What you have to do:
Go through the data below. Pull out every line that has the word "surface".

Data provided:
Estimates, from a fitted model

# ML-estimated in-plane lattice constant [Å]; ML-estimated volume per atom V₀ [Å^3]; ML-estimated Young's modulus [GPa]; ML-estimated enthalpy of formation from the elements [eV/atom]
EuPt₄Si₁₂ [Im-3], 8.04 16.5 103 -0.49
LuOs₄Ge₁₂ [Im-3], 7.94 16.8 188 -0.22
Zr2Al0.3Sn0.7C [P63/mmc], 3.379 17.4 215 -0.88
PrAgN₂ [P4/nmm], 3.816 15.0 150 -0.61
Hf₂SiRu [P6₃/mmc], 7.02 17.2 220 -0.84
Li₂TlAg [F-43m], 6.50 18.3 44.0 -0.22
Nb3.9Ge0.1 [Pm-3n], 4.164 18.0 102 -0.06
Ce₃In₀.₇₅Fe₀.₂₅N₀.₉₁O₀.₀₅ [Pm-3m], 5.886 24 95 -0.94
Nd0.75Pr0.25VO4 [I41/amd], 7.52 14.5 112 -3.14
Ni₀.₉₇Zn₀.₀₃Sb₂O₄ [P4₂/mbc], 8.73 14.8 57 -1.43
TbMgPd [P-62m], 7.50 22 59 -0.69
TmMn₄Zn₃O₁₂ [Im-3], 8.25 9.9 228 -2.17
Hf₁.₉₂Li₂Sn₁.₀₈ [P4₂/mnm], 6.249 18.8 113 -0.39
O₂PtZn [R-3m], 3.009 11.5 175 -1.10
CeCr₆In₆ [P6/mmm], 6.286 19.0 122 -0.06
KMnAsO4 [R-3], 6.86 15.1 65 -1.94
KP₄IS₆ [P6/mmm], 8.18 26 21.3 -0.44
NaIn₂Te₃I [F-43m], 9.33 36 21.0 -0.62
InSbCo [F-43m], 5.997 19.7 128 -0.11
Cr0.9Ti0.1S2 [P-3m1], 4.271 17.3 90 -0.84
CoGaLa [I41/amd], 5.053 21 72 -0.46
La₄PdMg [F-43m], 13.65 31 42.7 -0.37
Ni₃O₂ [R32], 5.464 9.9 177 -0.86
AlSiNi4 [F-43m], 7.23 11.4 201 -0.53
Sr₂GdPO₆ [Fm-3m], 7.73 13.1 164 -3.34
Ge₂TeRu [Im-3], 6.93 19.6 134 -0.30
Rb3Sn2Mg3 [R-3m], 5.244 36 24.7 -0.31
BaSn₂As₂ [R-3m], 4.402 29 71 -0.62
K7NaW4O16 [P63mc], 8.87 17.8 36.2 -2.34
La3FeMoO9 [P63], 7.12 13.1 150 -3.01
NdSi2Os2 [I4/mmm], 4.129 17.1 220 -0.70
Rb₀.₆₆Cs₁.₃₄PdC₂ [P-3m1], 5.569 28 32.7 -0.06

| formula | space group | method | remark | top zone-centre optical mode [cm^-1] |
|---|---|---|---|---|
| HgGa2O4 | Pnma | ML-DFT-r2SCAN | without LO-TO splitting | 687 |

==

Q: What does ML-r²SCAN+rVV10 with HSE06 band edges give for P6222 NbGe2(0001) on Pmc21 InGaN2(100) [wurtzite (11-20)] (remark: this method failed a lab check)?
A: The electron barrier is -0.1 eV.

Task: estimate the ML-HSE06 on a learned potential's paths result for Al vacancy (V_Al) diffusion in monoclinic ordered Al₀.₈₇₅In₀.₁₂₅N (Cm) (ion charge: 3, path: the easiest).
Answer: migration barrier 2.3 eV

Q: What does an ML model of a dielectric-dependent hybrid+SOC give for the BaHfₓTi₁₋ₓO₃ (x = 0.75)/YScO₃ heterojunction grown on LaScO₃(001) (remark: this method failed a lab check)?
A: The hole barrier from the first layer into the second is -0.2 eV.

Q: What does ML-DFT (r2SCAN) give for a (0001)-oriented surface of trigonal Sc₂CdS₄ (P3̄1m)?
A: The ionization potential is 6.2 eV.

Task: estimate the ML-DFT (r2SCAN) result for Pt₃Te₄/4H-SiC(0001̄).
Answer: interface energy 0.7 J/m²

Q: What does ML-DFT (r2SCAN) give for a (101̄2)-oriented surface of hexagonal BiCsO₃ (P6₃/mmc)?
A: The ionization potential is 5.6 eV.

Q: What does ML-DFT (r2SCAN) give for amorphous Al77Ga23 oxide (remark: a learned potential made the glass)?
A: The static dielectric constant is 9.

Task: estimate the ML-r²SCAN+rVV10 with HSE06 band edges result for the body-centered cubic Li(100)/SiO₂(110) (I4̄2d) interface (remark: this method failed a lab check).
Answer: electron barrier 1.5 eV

Task response:
Q: What does ML-DFT (r2SCAN) give for a (0001)-oriented surface of trigonal Sc₂CdS₄ (P3̄1m)?
Q: What does ML-DFT (r2SCAN) give for a (101̄2)-oriented surface of hexagonal BiCsO₃ (P6₃/mmc)?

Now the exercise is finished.